- _What the task asks_
Your response should be the complete set of records, reproduced exactly.

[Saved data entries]
# # # # # # #
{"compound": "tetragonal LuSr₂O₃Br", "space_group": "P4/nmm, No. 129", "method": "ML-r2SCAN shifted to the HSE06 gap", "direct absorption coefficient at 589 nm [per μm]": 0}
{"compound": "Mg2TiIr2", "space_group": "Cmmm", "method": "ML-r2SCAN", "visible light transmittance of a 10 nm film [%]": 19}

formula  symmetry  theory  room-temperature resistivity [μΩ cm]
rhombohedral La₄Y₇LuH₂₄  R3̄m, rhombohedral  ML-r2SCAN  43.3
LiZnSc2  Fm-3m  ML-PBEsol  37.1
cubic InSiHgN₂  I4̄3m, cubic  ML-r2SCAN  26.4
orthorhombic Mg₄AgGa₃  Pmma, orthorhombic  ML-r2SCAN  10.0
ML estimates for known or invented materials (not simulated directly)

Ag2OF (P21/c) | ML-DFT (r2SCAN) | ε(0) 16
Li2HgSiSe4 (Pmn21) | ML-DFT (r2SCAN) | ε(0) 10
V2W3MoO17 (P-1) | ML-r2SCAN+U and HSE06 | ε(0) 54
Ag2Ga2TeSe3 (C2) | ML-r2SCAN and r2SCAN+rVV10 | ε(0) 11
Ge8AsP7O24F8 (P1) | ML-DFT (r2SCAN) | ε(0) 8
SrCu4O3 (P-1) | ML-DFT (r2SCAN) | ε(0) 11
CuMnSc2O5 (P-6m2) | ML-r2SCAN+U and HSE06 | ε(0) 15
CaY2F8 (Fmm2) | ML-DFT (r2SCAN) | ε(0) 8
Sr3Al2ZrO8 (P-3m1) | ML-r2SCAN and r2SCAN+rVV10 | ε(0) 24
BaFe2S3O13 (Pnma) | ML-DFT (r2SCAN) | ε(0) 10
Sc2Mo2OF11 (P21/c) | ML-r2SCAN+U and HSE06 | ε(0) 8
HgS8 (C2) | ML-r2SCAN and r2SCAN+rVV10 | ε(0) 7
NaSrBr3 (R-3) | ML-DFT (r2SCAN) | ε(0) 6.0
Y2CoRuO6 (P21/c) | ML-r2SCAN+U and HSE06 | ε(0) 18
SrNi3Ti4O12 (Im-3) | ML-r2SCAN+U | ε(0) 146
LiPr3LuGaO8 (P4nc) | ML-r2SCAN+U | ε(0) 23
# # # # # # #
- _Reply_
{"compound": "tetragonal LuSr₂O₃Br", "space_group": "P4/nmm, No. 129", "method": "ML-r2SCAN shifted to the HSE06 gap", "direct absorption coefficient at 589 nm [per μm]": 0}
{"compound": "Mg2TiIr2", "space_group": "Cmmm", "method": "ML-r2SCAN", "visible light transmittance of a 10 nm film [%]": 19}

formula  symmetry  theory  room-temperature resistivity [μΩ cm]
rhombohedral La₄Y₇LuH₂₄  R3̄m, rhombohedral  ML-r2SCAN  43.3
LiZnSc2  Fm-3m  ML-PBEsol  37.1
cubic InSiHgN₂  I4̄3m, cubic  ML-r2SCAN  26.4
orthorhombic Mg₄AgGa₃  Pmma, orthorhombic  ML-r2SCAN  10.0
ML estimates for known or invented materials (not simulated directly)

Ag2OF (P21/c) | ML-DFT (r2SCAN) | ε(0) 16
Li2HgSiSe4 (Pmn21) | ML-DFT (r2SCAN) | ε(0) 10
V2W3MoO17 (P-1) | ML-r2SCAN+U and HSE06 | ε(0) 54
Ag2Ga2TeSe3 (C2) | ML-r2SCAN and r2SCAN+rVV10 | ε(0) 11
Ge8AsP7O24F8 (P1) | ML-DFT (r2SCAN) | ε(0) 8
SrCu4O3 (P-1) | ML-DFT (r2SCAN) | ε(0) 11
CuMnSc2O5 (P-6m2) | ML-r2SCAN+U and HSE06 | ε(0) 15
CaY2F8 (Fmm2) | ML-DFT (r2SCAN) | ε(0) 8
Sr3Al2ZrO8 (P-3m1) | ML-r2SCAN and r2SCAN+rVV10 | ε(0) 24
BaFe2S3O13 (Pnma) | ML-DFT (r2SCAN) | ε(0) 10
Sc2Mo2OF11 (P21/c) | ML-r2SCAN+U and HSE06 | ε(0) 8
HgS8 (C2) | ML-r2SCAN and r2SCAN+rVV10 | ε(0) 7
NaSrBr3 (R-3) | ML-DFT (r2SCAN) | ε(0) 6.0
Y2CoRuO6 (P21/c) | ML-r2SCAN+U and HSE06 | ε(0) 18
SrNi3Ti4O12 (Im-3) | ML-r2SCAN+U | ε(0) 146
LiPr3LuGaO8 (P4nc) | ML-r2SCAN+U | ε(0) 23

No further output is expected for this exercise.